■ PROBLEM TO WORK ON: Scan the lines below; pull out those with "clean".

================================

Relaxed structures from a DFT study of these cases:
- a single Cu adatom on 4H-SiC(0001), with one H on each top Si atom
- a 2-atom Cu cluster on 4H-SiC(0001), with one H on each top Si atom
- a 3-atom Cu cluster on 4H-SiC(0001), with one H on each top Si atom
- a 4-atom Cu cluster on 4H-SiC(0001), with one H on each top Si atom
- a 5-atom Cu cluster on 4H-SiC(0001), with one H on each top Si atom
- a 6-atom Cu cluster on 4H-SiC(0001), with one H on each top Si atom

They can include metastable forms and reference structures, such as a clean host or a free molecule. Learned potentials proposed many of the starting structures, and made any amorphous part.

A clean slab (C48H24Si48), relaxed in r2SCAN+rVV10 with the first 36 atoms held:
120
Lattice="10.6518 0 0 -5.3259 9.2248 0 0 0 29.3" pbc="T T F"
H 0 0 2
H 5.326 0 2
H 2.663 1.537 2
H 7.989 1.537 2
H 0 3.075 2
H 5.326 3.075 2
H -2.663 4.612 2
H 2.663 4.612 2
H 0 6.15 2
H 5.326 6.15 2
H -2.663 7.687 2
H 2.663 7.687 2
C 0 0 3.098
C 5.326 0 3.098
C 2.663 1.537 3.098
C 7.989 1.537 3.098
C 0 3.075 3.098
C 5.326 3.075 3.098
C -2.663 4.612 3.098
C 2.663 4.612 3.098
C 0 6.15 3.098
C 5.326 6.15 3.098
C -2.663 7.687 3.098
C 2.663 7.687 3.098
Si 3.551 0 3.729
Si 8.877 0 3.729
Si 0.888 1.537 3.729
Si 6.214 1.537 3.729
Si -1.775 3.075 3.729
Si 3.551 3.075 3.729
Si 0.888 4.612 3.729
Si 6.214 4.612 3.729
Si -1.775 6.15 3.729
Si 3.551 6.15 3.729
Si -4.438 7.687 3.729
Si 0.888 7.687 3.729
C 3.551 0 5.616
C 8.877 0 5.616
C 0.888 1.537 5.616
C 6.214 1.537 5.616
C -1.775 3.075 5.616
C 3.551 3.075 5.616
C 0.888 4.612 5.616
C 6.214 4.612 5.616
C -1.775 6.15 5.616
C 3.551 6.15 5.616
C -4.438 7.687 5.616
C 0.888 7.687 5.616
Si 0 0 6.245
Si 5.326 0 6.245
Si 2.663 1.537 6.245
Si 7.989 1.537 6.245
Si 0 3.075 6.245
Si 5.326 3.075 6.245
Si -2.663 4.612 6.245
Si 2.663 4.612 6.245
Si 0 6.15 6.245
Si 5.326 6.15 6.245
Si -2.663 7.687 6.245
Si 2.663 7.687 6.245
C 0 0 8.128
C 5.326 0 8.128
C 2.663 1.537 8.128
C 7.989 1.537 8.128
C 0 3.075 8.128
C 5.326 3.075 8.128
C -2.663 4.612 8.128
C 2.663 4.612 8.128
C 0 6.15 8.128
C 5.326 6.15 8.128
C -2.663 7.687 8.128
C 2.663 7.687 8.128
Si 1.775 0 8.763
Si 7.101 0 8.763
Si -0.888 1.537 8.763
Si 4.438 1.537 8.763
Si 1.775 3.075 8.763
Si 7.101 3.075 8.763
Si -0.888 4.612 8.763
Si 4.438 4.612 8.763
Si -3.551 6.15 8.763
Si 1.775 6.15 8.763
Si -0.888 7.687 8.763
Si 4.438 7.687 8.763
C 1.775 0 10.655
C 7.101 0 10.655
C -0.888 1.537 10.655
C 4.438 1.537 10.655
C 1.775 3.075 10.655
C 7.101 3.075 10.655
C -0.888 4.612 10.655
C 4.438 4.612 10.655
C -3.551 6.15 10.655
C 1.775 6.15 10.655
C -0.888 7.687 10.655
C 4.438 7.687 10.655
Si 0 0 11.271
Si 5.326 0 11.271
Si 2.663 1.537 11.271
Si 7.989 1.537 11.271
Si 0 3.075 11.271
Si 5.326 3.075 11.271
Si -2.663 4.612 11.271
Si 2.663 4.612 11.271
Si 0 6.15 11.271
Si 5.326 6.15 11.271
Si -2.663 7.687 11.271
Si 2.663 7.687 11.271
H 0 0 12.761
H 5.326 0 12.761
H 2.663 1.537 12.761
H 7.989 1.537 12.761
H 0 3.075 12.761
H 5.326 3.075 12.761
H -2.663 4.612 12.761
H 2.663 4.612 12.761
H 0 6.15 12.761
H 5.326 6.15 12.761
H -2.663 7.687 12.761
H 2.663 7.687 12.761

A slab (C48CuH24Si48, net moment 1 μB), relaxed in r2SCAN+rVV10 with the first 36 atoms held:
121
Lattice="10.6518 0 0 -5.3259 9.2248 0 0 0 29.3" pbc="T T F"
H 0 0 2
H 5.326 0 2
H 2.663 1.537 2
H 7.989 1.537 2
H 0 3.075 2
H 5.326 3.075 2
H -2.663 4.612 2
H 2.663 4.612 2
H 0 6.15 2
H 5.326 6.15 2
H -2.663 7.687 2
H 2.663 7.687 2
C 0 0 3.098
C 5.326 0 3.098
C 2.663 1.537 3.098
C 7.989 1.537 3.098
C 0 3.075 3.098
C 5.326 3.075 3.098
C -2.663 4.612 3.098
C 2.663 4.612 3.098
C 0 6.15 3.098
C 5.326 6.15 3.098
C -2.663 7.687 3.098
C 2.663 7.687 3.098
Si 3.551 0 3.729
Si 8.876 0 3.729
Si 0.888 1.537 3.729
Si 6.214 1.537 3.729
Si -1.775 3.075 3.729
Si 3.551 3.075 3.729
Si 0.888 4.612 3.729
Si 6.214 4.612 3.729
Si -1.775 6.15 3.729
Si 3.551 6.15 3.729
Si -4.438 7.687 3.729
Si 0.888 7.687 3.729
C 3.551 0 5.617
C 8.876 -0.001 5.617
C 0.888 1.536 5.617
C 6.214 1.538 5.617
C -1.775 3.074 5.617
C 3.551 3.074 5.617
C 0.888 4.611 5.617
C 6.213 4.612 5.617
C -1.775 6.149 5.617
C 3.55 6.149 5.617
C -4.439 7.686 5.617
C 0.888 7.687 5.617
Si 5.326 0 6.244
Si 2.663 1.536 6.245
Si 7.989 1.536 6.245
Si 0 3.072 6.244
Si 5.326 3.074 6.245
Si 2.662 4.611 6.245
Si 7.988 4.611 6.243
Si 0 6.148 6.243
Si 5.324 6.149 6.244
Si -2.664 7.686 6.243
Si 2.662 7.686 6.245
Si 5.325 9.223 6.245
C 5.326 0 8.127
C 2.663 1.535 8.129
C 7.989 1.536 8.129
C 0 3.071 8.127
C 5.325 3.074 8.129
C 2.661 4.61 8.129
C 7.988 4.61 8.127
C 0 6.148 8.127
C 5.323 6.148 8.127
C -2.664 7.686 8.127
C 2.662 7.686 8.129
C 5.325 9.222 8.129
Si 4.438 1.536 8.763
Si 9.764 1.534 8.764
Si 1.774 3.071 8.764
Si 7.1 3.071 8.763
Si -0.888 4.608 8.755
Si 4.436 4.61 8.764
Si 1.775 6.147 8.763
Si 7.098 6.147 8.755
Si -0.888 7.687 8.755
Si 4.436 7.684 8.764
Si -3.552 9.223 8.763
Si 1.774 9.223 8.763
C -0.887 4.608 10.647
C 7.097 6.148 10.647
C -0.887 7.688 10.647
C 4.437 1.536 10.656
C 9.764 1.535 10.656
C 1.774 3.072 10.656
C 7.1 3.072 10.657
C 4.437 4.61 10.656
C 1.775 6.148 10.657
C 4.437 7.685 10.656
C -3.552 9.223 10.657
C 1.775 9.223 10.656
Si 5.326 0 11.272
Si 2.663 1.536 11.274
Si 7.989 1.536 11.274
Si 0 3.072 11.272
Si 5.325 3.074 11.274
Si -2.66 4.617 11.258
Si 2.662 4.61 11.274
Si -0.007 6.148 11.258
Si 5.324 6.148 11.272
Si -2.66 7.68 11.257
Si 2.662 7.687 11.274
Si 5.325 9.223 11.274
H 2.663 1.534 12.764
H 7.989 1.537 12.764
H -0.008 3.085 12.763
H 5.326 3.074 12.764
H 2.661 4.611 12.764
H -2.632 4.666 12.788
H -0.065 6.149 12.787
H 5.339 6.148 12.762
H -2.632 7.63 12.789
H 2.66 7.685 12.764
H -0.007 9.212 12.763
H 5.327 9.222 12.764
Cu -1.788 6.162 13.588

A slab (C48CuH24Si48, net moment 1 μB), relaxed in r2SCAN+rVV10 with the first 36 atoms held:
121
Lattice="10.6518 0 0 -5.3259 9.2248 0 0 0 29.3" pbc="T T F"
H 0 0 2
H 5.326 0 2
H 2.663 1.537 2
H 7.989 1.537 2
H 0 3.075 2
H 5.326 3.075 2
H -2.663 4.612 2
H 2.663 4.612 2
H 0 6.15 2
H 5.326 6.15 2
H -2.663 7.687 2
H 2.663 7.687 2
C 0 0 3.098
C 5.326 0 3.098
C 2.663 1.537 3.098
C 7.989 1.537 3.098
C 0 3.075 3.098
C 5.326 3.075 3.098
C -2.663 4.612 3.098
C 2.663 4.612 3.098
C 0 6.15 3.098
C 5.326 6.15 3.098
C -2.663 7.687 3.098
C 2.663 7.687 3.098
Si 3.551 0 3.729
Si 8.876 0 3.729
Si 0.888 1.537 3.729
Si 6.214 1.537 3.729
Si -1.775 3.075 3.729
Si 3.551 3.075 3.729
Si 0.888 4.612 3.729
Si 6.214 4.612 3.729
Si -1.775 6.15 3.729
Si 3.551 6.15 3.729
Si -4.438 7.687 3.729
Si 0.888 7.687 3.729
C 3.549 -0.001 5.616
C 8.877 -0.001 5.616
C 0.888 1.537 5.617
C 6.213 1.537 5.617
C -1.774 3.076 5.616
C 3.55 3.074 5.617
C 0.888 4.612 5.617
C 6.214 4.612 5.617
C -1.775 6.15 5.617
C 3.552 6.148 5.616
C -4.439 7.686 5.617
C 0.888 7.687 5.617
Si 2.662 1.536 6.245
Si 7.989 1.538 6.241
Si 0 3.074 6.245
Si 5.325 3.074 6.244
Si -2.663 4.612 6.245
Si 2.663 4.611 6.245
Si 0 6.148 6.244
Si 5.326 6.148 6.246
Si -2.664 7.686 6.245
Si 2.664 7.684 6.241
Si -5.326 9.223 6.244
Si -0.002 9.223 6.241
C 2.662 1.535 8.13
C 7.99 1.538 8.124
C -0.001 3.074 8.13
C 5.325 3.073 8.128
C -2.663 4.611 8.13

================================

■ ANSWER SECTION:
They can include metastable forms and reference structures, such as a clean host or a free molecule. Learned potentials proposed many of the starting structures, and made any amorphous part.
A clean slab (C48H24Si48), relaxed in r2SCAN+rVV10 with the first 36 atoms held:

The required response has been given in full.